→ WHAT IS EXPECTED: Transcribe exactly the lines that begin the material and continue through the line containing "optical phonon frequency". Leave out whatever follows.

→ DATASET EXCERPTS:
According to ML-HSE06, Ag3Ni2O2(AsO4) in Cm, #8 has a predicted direct band gap of 1.84 eV.

At the ML-r2SCAN+rVV10 level, RuO(NO3)2 in P21/c, #14 shows a mh* (DOS) of 10.5 m0.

{"formula": "ZnWO3F2", "sg": "Amm2, #38", "xc": "ML-PBEsol+U", "remark": "without LO-TO splitting", "highest optical phonon frequency at Γ [cm⁻¹]": 979}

{"compound": "monolayer MoSSe (Se side down) on Nb2CS2", "method": "ML-r²SCAN+rVV10", "Wad (unrelaxed) [J/m²]": 0.4}
{"compound": "Ge4TeO3", "space_group": "P-1", "system": "Ge migration by the vacancy mechanism, charge: 2, path: the easiest", "method": "ML-HSE06 on a learned potential's paths", "activation barrier for hopping [eV]": 0.7}
{"compound": "Fe2 La9 Mg3 O7 S14 Sc1", "space_group": "P1", "system": "at a temperature of 300 K", "method": "ML-r2SCAN", "lattice thermal conductivity κ_pure of isotopically pure material [W/m·K]": 1.9}
{"compound": "Ru₃Si electrode on a-Al₂O₃, interfacial oxygen 4.5 nm⁻²", "method": "ML-r2SCAN", "remark": "a learned potential made the glass", "W_sep (unrelaxed) [J/m²]": 2.0}
{"compound": "Ba1 Rb2 Se2", "space_group": "P-3m1", "method": "ML-r2SCAN", "remark": "without LO-TO splitting", "highest-frequency Γ mode without LO–TO splitting [cm-1]": 130}
{"compound": "Nb2Ir18PtW3", "space_group": "P4/mmm", "method": "ML-r2SCAN", "bulk modulus [GPa]": 352}
{"compound": "Sr2CoMoO6", "space_group": "R-3m", "method": "ML-r²SCAN+U", "bulk modulus [GPa]": 134}
{"compound": "CaHfO3/CaSnO3 on SmScO3(001)", "method": "an ML model of a dielectric-dependent hybrid+SOC", "remark": "this method failed a lab check", "Ec(CaSnO₃) - Ec(CaHfO₃) [eV]": -2.3}
{"compound": "I4/mmm TaNi2(110) on P3221 CaIr2P2(0001)", "method": "ML-r²SCAN+rVV10 with HSE06 band edges", "remark": "this method failed a lab check", "n-type SBH [eV]": 0.5}
{"compound": "SrGaO", "space_group": "P63/mmc", "system": "neutral O vacancy, O-rich", "method": "ML-r2SCAN", "formation energy [eV]": 5.4}
{"compound": "Ba2 Li1 Pd5 Zn8", "space_group": "Pmm2", "method": "ML-r²SCAN+rVV10", "Drude plasma frequency [eV]": 4.2}
{"compound": "In27 P26 Sb1", "space_group": "F-43m", "method": "ML-r²SCAN+rVV10", "predicted energy band gap [eV]": 0.9}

hexagonal PbLaBi3Si3O13 [#173], La monovacancy (V_La) by ML-r2SCAN with HSE06 band edges (remark: further charges may be stable) → donor level (+/0) above Ev 0.68 eV
cubic ordered Mg0.25Zn0.75F2 [#221], O at the F position (O_F) by ML-r2SCAN with HSE06 band edges (remark: further charges may be stable) → donor level (+/0) above Ev 0.77 eV
Hf3MoN6 [Pna21], Mg on Hf's site by ML-r2SCAN with HSE06 band edges (remark: further charges may be stable) → donor level (+/0) above Ev 0.49 eV
AcThPO2 [P3m1], Th vacancy by ML-r2SCAN with HSE06 band edges (remark: further charges may be stable) → donor level (+/0) above Ev 0.63 eV
orthorhombic BaCuAlP2 [#67], Al interstitial (Al_i) by ML-r2SCAN with HSE06 band edges (remark: further charges may be stable) → donor level (+/0) above Ev 1.02 eV
tetragonal SrMg3TiN4 [#88], Si at the N position (Si_N) by ML-DD-RSH-CAM (remark: further charges may be stable) → donor level (+/0) above Ev 1.73 eV
orthorhombic MgBeAl3BO8 [#31], Cl at the O position (Cl_O) by ML-r2SCAN with HSE06 band edges (remark: further charges may be stable) → donor level (+/0) above Ev 6.53 eV
orthorhombic dicalcium stannide, Sn interstitial (Sn_i) by ML-HSE06 hybrid DFT (remark: further charges may be stable) → donor level (+/0) above Ev 0.10 eV
hexagonal RbPO3NH3 [#173], O monovacancy (V_O) by ML-HSE06 hybrid DFT (remark: further charges may be stable) → donor level (+/0) above Ev 2.43 eV
monoclinic In3ONS2 [#12], S monovacancy (V_S) by ML-r2SCAN with HSE06 band edges (remark: further charges may be stable) → donor level (+/0) above Ev 1.55 eV
monoclinic CsMg4Hg3BiSe9 [#9], Se antisite on the Mg site (Se_Mg) by ML-HSE06 hybrid DFT (remark: further charges may be stable) → donor level (+/0) above Ev 0.58 eV
orthorhombic ordered Sr0.75Ca0.25O [#65], Tb at the Ca position (Tb_Ca) by ML-HSE06 hybrid DFT (remark: further charges may be stable; 4f levels left out) → donor level (+/0) above Ev 4.85 eV
monoclinic YTaO4 (yttrium tantalate) [#13], Fe at the Ta position (Fe_Ta) by ML-r2SCAN with HSE06 band edges (remark: further charges may be stable) → donor level (+/0) above Ev 1.04 eV
tetragonal SrMgAsF [#129], H interstitial (H_i) by ML-HSE06 hybrid DFT (remark: further charges may be stable) → donor level (+/0) above Ev 1.21 eV
tetragonal KNaMg2P2 [#99], Mg interstitial (Mg_i) by ML-HSE06 hybrid DFT (remark: further charges may be stable) → donor level (+/0) above Ev 2.19 eV
K3Ag3As2 [R-3m], As vacancy by ML-r2SCAN+rVV10 with HSE06 band edges (remark: further charges may be stable) → donor level (+/0) above Ev 1.50 eV
Sr3V2O8 [R-3m], O vacancy by ML-DD-RSH-CAM (remark: further charges may be stable) → donor level (+/0) above Ev 4.94 eV
rhombohedral Mg2O3 [#167], Co at the Mg position (Co_Mg) by ML-r2SCAN with HSE06 band edges (remark: further charges may be stable) → donor level (+/0) above Ev 2.18 eV
monoclinic Hf3O3N2 [#8], Mn at the Hf position (Mn_Hf) by ML-HSE06 hybrid DFT (remark: further charges may be stable) → donor level (+/0) above Ev 0.25 eV
tetragonal Ba2TiO4 (barium orthotitanate) [#139], Nb at the Ti position (Nb_Ti) by ML-r2SCAN with HSE06 band edges (remark: further charges may be stable) → donor level (+/0) above Ev 3.35 eV
monteponite (cadmium oxide), Pr at the Cd position (Pr_Cd) by ML-HSE06 hybrid DFT (remark: further charges may be stable; 4f levels left out) → donor level (+/0) above Ev 0.91 eV
monoclinic ordered ReSe0.5S1.5 [#6], H interstitial (H_i) by ML-r2SCAN+rVV10 with HSE06 band edges (remark: further charges may be stable) → donor level (+/0) above Ev 1.08 eV
monoclinic SrTeSe2 [#6], F at the Se position (F_Se) by ML-DD-RSH-CAM (remark: further charges may be stable) → donor level (+/0) above Ev 0.78 eV
hexagonal Gd(SH)3 [#176], Mg at the Gd position (Mg_Gd) by ML-r2SCAN+rVV10 with HSE06 band edges (remark: further charges may be stable) → donor level (+/0) above Ev 0.68 eV
rhombohedral SeO3 (selenium trioxide) [#167], O interstitial (O_i) by ML-HSE06 hybrid DFT (remark: further charges may be stable) → donor level (+/0) above Ev 1.89 eV
orthorhombic HfSnS3 [#62], Fe at the Hf position (Fe_Hf) by ML-r2SCAN+rVV10 with HSE06 band edges (remark: further charges may be stable) → donor level (+/0) above Ev 0.07 eV
YAs [F-43m], interstitial Y by ML-HSE06 hybrid DFT (remark: further charges may be stable) → donor level (+/0) above Ev 2.02 eV
orthorhombic SrGe2O5 [#64], Ge monovacancy (V_Ge) by ML-r2SCAN with HSE06 band edges (remark: further charges may be stable) → donor level (+/0) above Ev 1.56 eV
orthorhombic Li4GeO4 (lithium orthogermanate) [#63], N at the O position (N_O) by ML-r2SCAN with HSE06 band edges (remark: further charges may be stable) → donor level (+/0) above Ev 1.41 eV
MgNb2O6 [P42/mnm], O vacancy by ML-HSE06 hybrid DFT (remark: further charges may be stable) → donor level (+/0) above Ev 3.57 eV
MgAl2SiN4 [I-42m], Mg vacancy by ML-r2SCAN with HSE06 band edges (remark: further charges may be stable) → donor level (+/0) above Ev 1.17 eV
cubic SrSe (strontium selenide) [#225], Br at the Se position (Br_Se) by ML-HSE06 hybrid DFT (remark: further charges may be stable) → donor level (+/0) above Ev 3.04 eV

→ RESPONSE FOR THIS EXERCISE:
According to ML-HSE06, Ag3Ni2O2(AsO4) in Cm, #8 has a predicted direct band gap of 1.84 eV.

At the ML-r2SCAN+rVV10 level, RuO(NO3)2 in P21/c, #14 shows a mh* (DOS) of 10.5 m0.

{"formula": "ZnWO3F2", "sg": "Amm2, #38", "xc": "ML-PBEsol+U", "remark": "without LO-TO splitting", "highest optical phonon frequency at Γ [cm⁻¹]": 979}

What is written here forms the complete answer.